▶ [Work required]:
Using the records below, output the stretch that opens with the line containing "Q: What does ML-DFT-r2SCAN give for the" and closes with the line containing "Q: What does ML-DFT-r2SCAN give for BiMg₅La₆", exactly and including both lines, with nothing more.
------
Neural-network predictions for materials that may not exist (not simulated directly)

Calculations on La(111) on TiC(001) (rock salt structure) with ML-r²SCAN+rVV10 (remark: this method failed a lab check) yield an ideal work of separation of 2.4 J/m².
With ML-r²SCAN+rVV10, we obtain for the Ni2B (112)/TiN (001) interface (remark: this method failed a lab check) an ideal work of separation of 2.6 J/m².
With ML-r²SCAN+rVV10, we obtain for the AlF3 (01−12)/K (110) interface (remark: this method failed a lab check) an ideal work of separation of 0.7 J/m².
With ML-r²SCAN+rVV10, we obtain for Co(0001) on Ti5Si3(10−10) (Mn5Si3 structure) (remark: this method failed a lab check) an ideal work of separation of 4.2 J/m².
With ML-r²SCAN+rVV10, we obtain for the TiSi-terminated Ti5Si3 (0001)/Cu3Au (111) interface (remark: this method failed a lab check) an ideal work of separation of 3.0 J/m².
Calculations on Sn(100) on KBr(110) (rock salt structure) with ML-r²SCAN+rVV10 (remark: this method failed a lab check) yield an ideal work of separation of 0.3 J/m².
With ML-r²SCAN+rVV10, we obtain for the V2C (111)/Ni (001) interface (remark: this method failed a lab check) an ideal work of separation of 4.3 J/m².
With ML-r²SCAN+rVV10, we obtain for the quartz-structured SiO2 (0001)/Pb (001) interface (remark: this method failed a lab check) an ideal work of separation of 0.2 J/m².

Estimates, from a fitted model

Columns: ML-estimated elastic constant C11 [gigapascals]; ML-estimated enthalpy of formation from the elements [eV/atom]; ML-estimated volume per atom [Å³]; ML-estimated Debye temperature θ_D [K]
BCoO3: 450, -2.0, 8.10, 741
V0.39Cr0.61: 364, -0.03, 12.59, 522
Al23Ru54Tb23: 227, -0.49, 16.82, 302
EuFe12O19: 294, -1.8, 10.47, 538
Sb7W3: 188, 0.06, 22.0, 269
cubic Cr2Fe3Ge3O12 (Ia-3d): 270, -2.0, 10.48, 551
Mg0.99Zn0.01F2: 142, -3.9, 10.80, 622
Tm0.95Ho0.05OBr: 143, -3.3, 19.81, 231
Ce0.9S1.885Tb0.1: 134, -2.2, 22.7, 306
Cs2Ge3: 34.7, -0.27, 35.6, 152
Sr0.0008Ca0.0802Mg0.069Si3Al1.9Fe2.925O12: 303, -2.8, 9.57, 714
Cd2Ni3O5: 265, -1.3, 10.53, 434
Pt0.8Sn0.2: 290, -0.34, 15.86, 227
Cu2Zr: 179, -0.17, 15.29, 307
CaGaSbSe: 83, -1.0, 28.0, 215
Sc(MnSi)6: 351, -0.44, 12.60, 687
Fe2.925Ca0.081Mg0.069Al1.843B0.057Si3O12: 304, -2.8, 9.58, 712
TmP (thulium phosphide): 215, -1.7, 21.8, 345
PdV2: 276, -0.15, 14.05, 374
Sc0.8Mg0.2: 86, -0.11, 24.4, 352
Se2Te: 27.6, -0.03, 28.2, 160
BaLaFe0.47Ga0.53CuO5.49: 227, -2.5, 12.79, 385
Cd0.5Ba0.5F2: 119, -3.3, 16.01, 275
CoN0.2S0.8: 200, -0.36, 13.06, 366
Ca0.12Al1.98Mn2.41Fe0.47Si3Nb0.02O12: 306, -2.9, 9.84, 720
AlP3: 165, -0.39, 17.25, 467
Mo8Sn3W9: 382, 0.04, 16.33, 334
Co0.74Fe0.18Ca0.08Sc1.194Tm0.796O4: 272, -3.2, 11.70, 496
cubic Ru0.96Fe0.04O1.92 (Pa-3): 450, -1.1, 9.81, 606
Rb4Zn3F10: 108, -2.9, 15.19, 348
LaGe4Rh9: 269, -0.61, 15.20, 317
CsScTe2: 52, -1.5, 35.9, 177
------
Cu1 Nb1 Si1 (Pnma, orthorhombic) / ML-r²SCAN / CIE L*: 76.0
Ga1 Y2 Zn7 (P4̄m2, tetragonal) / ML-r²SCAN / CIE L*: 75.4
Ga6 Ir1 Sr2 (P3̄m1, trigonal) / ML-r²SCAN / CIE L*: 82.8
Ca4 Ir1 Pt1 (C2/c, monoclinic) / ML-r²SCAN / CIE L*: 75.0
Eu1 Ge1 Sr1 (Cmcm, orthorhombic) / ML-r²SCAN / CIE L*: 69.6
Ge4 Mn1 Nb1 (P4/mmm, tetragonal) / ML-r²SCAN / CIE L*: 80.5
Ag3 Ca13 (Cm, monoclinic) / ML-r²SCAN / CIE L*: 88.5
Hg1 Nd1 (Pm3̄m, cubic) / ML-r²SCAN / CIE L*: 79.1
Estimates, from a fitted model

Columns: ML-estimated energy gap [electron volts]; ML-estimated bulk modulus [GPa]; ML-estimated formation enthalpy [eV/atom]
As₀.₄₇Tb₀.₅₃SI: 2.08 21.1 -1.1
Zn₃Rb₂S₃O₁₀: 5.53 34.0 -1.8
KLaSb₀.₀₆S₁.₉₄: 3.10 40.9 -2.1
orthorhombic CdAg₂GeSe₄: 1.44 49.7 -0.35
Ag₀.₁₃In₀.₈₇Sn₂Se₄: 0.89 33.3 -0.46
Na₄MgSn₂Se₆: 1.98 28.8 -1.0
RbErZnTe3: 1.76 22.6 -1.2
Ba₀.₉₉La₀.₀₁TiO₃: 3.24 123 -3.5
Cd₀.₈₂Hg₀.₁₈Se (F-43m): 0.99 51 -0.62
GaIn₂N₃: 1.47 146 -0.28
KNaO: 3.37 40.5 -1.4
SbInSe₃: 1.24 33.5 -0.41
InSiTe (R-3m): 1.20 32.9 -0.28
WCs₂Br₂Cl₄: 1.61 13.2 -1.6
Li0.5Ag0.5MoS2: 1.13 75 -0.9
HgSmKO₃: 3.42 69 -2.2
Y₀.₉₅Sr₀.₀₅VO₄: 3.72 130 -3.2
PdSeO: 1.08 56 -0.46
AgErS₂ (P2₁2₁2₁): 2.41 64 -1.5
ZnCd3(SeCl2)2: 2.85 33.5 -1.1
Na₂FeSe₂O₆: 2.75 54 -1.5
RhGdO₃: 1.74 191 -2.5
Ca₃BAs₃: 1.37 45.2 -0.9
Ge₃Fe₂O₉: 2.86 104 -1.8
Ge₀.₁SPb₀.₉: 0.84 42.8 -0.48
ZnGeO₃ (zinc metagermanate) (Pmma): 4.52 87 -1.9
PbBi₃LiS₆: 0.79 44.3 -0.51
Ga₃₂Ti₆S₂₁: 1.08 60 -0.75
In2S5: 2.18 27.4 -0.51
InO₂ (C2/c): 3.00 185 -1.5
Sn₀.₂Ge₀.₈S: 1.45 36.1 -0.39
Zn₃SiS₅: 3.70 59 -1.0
------
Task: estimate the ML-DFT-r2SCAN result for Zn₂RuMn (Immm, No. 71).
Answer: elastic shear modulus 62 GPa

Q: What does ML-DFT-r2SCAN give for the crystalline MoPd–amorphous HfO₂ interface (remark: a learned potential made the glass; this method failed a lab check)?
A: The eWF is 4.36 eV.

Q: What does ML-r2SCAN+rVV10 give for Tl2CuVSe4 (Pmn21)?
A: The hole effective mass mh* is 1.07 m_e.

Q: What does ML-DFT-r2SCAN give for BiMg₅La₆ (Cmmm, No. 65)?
------
▶ [Task output]:
Q: What does ML-DFT-r2SCAN give for the crystalline MoPd–amorphous HfO₂ interface (remark: a learned potential made the glass; this method failed a lab check)?
A: The eWF is 4.36 eV.

Q: What does ML-r2SCAN+rVV10 give for Tl2CuVSe4 (Pmn21)?
A: The hole effective mass mh* is 1.07 m_e.

Q: What does ML-DFT-r2SCAN give for BiMg₅La₆ (Cmmm, No. 65)?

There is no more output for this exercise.